▶ **What you need to do**:
Write out the data again in full, keeping every character the same.

= Beginning of Section =

First-principles data

tetragonal La2 Ni1 O4 (I4/mmm, tetragonal), element: Ni
functional: r2SCAN+U+V (U and V by linear response)
maximum local magnetic moment (r2SCAN+U+V): 1.69 μB

orthorhombic Cu1 F6 K2 Mn1 (Cmc2_1, orthorhombic), element: Cu
functional: r2SCAN+U+V (U and V by linear response)
maximum local magnetic moment (r2SCAN+U+V): 4.17 μB

rhombohedral Co1 Mn1 S2 (R3m, rhombohedral), element: Co
functional: r2SCAN+U+V (U and V by linear response)
maximum local magnetic moment (r2SCAN+U+V): 4.31 μB

monoclinic F6 Fe1 Mg1 Mn1 (C2/m, monoclinic), element: Mn
functional: r2SCAN+U+V (U and V by linear response)
maximum local magnetic moment (r2SCAN+U+V): 4.27 μB

trigonal Br6 Li1 Mn1 Ru1 (P312, trigonal), element: Ru
functional: r2SCAN+U+V (U and V by linear response)
maximum local magnetic moment (r2SCAN+U+V): 4.60 μB

monoclinic Ag1 F6 Ti1 (P2_1/c, monoclinic), element: Ag
functional: r2SCAN+U+V (U and V by linear response)
maximum local magnetic moment (r2SCAN+U+V): 0.58 μB

monoclinic F10 Mn3 Ni2 (C2/m, monoclinic), element: Mn
functional: r2SCAN+U+V (U and V by linear response)
maximum local magnetic moment (r2SCAN+U+V): 4.29 μB

rhombohedral As1 Cr1 Mn1 (R-3m, rhombohedral), element: Mn
functional: r2SCAN+U+V (U and V by linear response)
maximum local magnetic moment (r2SCAN+U+V): 4.44 μB

rhombohedral Cl4 Cs1 Mn1 (R-3, rhombohedral), element: Mn
functional: r2SCAN+U+V (U and V by linear response)
maximum local magnetic moment (r2SCAN+U+V): 4.03 μB

Ba2Fe2O5 (I-42m), element: Fe
functional: r2SCAN+U+V (U and V by linear response)
maximum local magnetic moment (r2SCAN+U+V): 3.72 μB

Mn(IO3)2 (P21)
functional: r2SCAN+U+V (U and V by linear response)
maximum local magnetic moment (r2SCAN+U+V): 4.27 μB

WMoCl6 (R32), element: Mo
functional: r2SCAN+U+V (U and V by linear response)
maximum local magnetic moment (r2SCAN+U+V): 2.17 μB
DFT (r2SCAN) predicts that a substitutional bismuth impurity complexed with a carbon interstitial in Si (q = +1) (remark: such values missed their lab check; one k-point can split like atoms by about 0.3 eV; the frozen core may make Si's shifts 10 to 20% too large) has a Si 2p binding energy shift relative to defect-free bulk in the initial-state approximation (single atom 3.6 Å from the defect centre) of 0.55 eV, an initial-state Si 2p BE shift vs. pristine bulk (one atom at 3.7 Å from the defect center, lower-valued of 2 distinct environments there) of 0.26 eV, an initial-state chemical shift of the silicon 2p binding energy, referenced to the perfect lattice, for the atom with the higher value of 2 distinct kinds lying 3.7 Å from the centre of the defect of 0.55 eV, an average initial-state Si 2p core-level shift (CLS, binding-energy scale) from pristine bulk for 2 atoms in the shell 4.2 Å from the defect center, lower in value of the shell's 2 environments of 0.36 eV, an initial-state chemical shift of the silicon 2p binding energy, referenced to the perfect lattice, for the atom with the higher value of 2 distinct kinds lying 4.2 Å from the centre of the defect of 0.69 eV and an initial-state chemical shift of the Si 2p binding energy with respect to the defect-free host, averaged over 2 atoms located 4.4 Å from the center of the defect of 0.15 eV.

= End of Section =

▶ **Answer for this exercise**:
First-principles data

tetragonal La2 Ni1 O4 (I4/mmm, tetragonal), element: Ni
functional: r2SCAN+U+V (U and V by linear response)
maximum local magnetic moment (r2SCAN+U+V): 1.69 μB

orthorhombic Cu1 F6 K2 Mn1 (Cmc2_1, orthorhombic), element: Cu
functional: r2SCAN+U+V (U and V by linear response)
maximum local magnetic moment (r2SCAN+U+V): 4.17 μB

rhombohedral Co1 Mn1 S2 (R3m, rhombohedral), element: Co
functional: r2SCAN+U+V (U and V by linear response)
maximum local magnetic moment (r2SCAN+U+V): 4.31 μB

monoclinic F6 Fe1 Mg1 Mn1 (C2/m, monoclinic), element: Mn
functional: r2SCAN+U+V (U and V by linear response)
maximum local magnetic moment (r2SCAN+U+V): 4.27 μB

trigonal Br6 Li1 Mn1 Ru1 (P312, trigonal), element: Ru
functional: r2SCAN+U+V (U and V by linear response)
maximum local magnetic moment (r2SCAN+U+V): 4.60 μB

monoclinic Ag1 F6 Ti1 (P2_1/c, monoclinic), element: Ag
functional: r2SCAN+U+V (U and V by linear response)
maximum local magnetic moment (r2SCAN+U+V): 0.58 μB

monoclinic F10 Mn3 Ni2 (C2/m, monoclinic), element: Mn
functional: r2SCAN+U+V (U and V by linear response)
maximum local magnetic moment (r2SCAN+U+V): 4.29 μB

rhombohedral As1 Cr1 Mn1 (R-3m, rhombohedral), element: Mn
functional: r2SCAN+U+V (U and V by linear response)
maximum local magnetic moment (r2SCAN+U+V): 4.44 μB

rhombohedral Cl4 Cs1 Mn1 (R-3, rhombohedral), element: Mn
functional: r2SCAN+U+V (U and V by linear response)
maximum local magnetic moment (r2SCAN+U+V): 4.03 μB

Ba2Fe2O5 (I-42m), element: Fe
functional: r2SCAN+U+V (U and V by linear response)
maximum local magnetic moment (r2SCAN+U+V): 3.72 μB

Mn(IO3)2 (P21)
functional: r2SCAN+U+V (U and V by linear response)
maximum local magnetic moment (r2SCAN+U+V): 4.27 μB

WMoCl6 (R32), element: Mo
functional: r2SCAN+U+V (U and V by linear response)
maximum local magnetic moment (r2SCAN+U+V): 2.17 μB
DFT (r2SCAN) predicts that a substitutional bismuth impurity complexed with a carbon interstitial in Si (q = +1) (remark: such values missed their lab check; one k-point can split like atoms by about 0.3 eV; the frozen core may make Si's shifts 10 to 20% too large) has a Si 2p binding energy shift relative to defect-free bulk in the initial-state approximation (single atom 3.6 Å from the defect centre) of 0.55 eV, an initial-state Si 2p BE shift vs. pristine bulk (one atom at 3.7 Å from the defect center, lower-valued of 2 distinct environments there) of 0.26 eV, an initial-state chemical shift of the silicon 2p binding energy, referenced to the perfect lattice, for the atom with the higher value of 2 distinct kinds lying 3.7 Å from the centre of the defect of 0.55 eV, an average initial-state Si 2p core-level shift (CLS, binding-energy scale) from pristine bulk for 2 atoms in the shell 4.2 Å from the defect center, lower in value of the shell's 2 environments of 0.36 eV, an initial-state chemical shift of the silicon 2p binding energy, referenced to the perfect lattice, for the atom with the higher value of 2 distinct kinds lying 4.2 Å from the centre of the defect of 0.69 eV and an initial-state chemical shift of the Si 2p binding energy with respect to the defect-free host, averaged over 2 atoms located 4.4 Å from the center of the defect of 0.15 eV.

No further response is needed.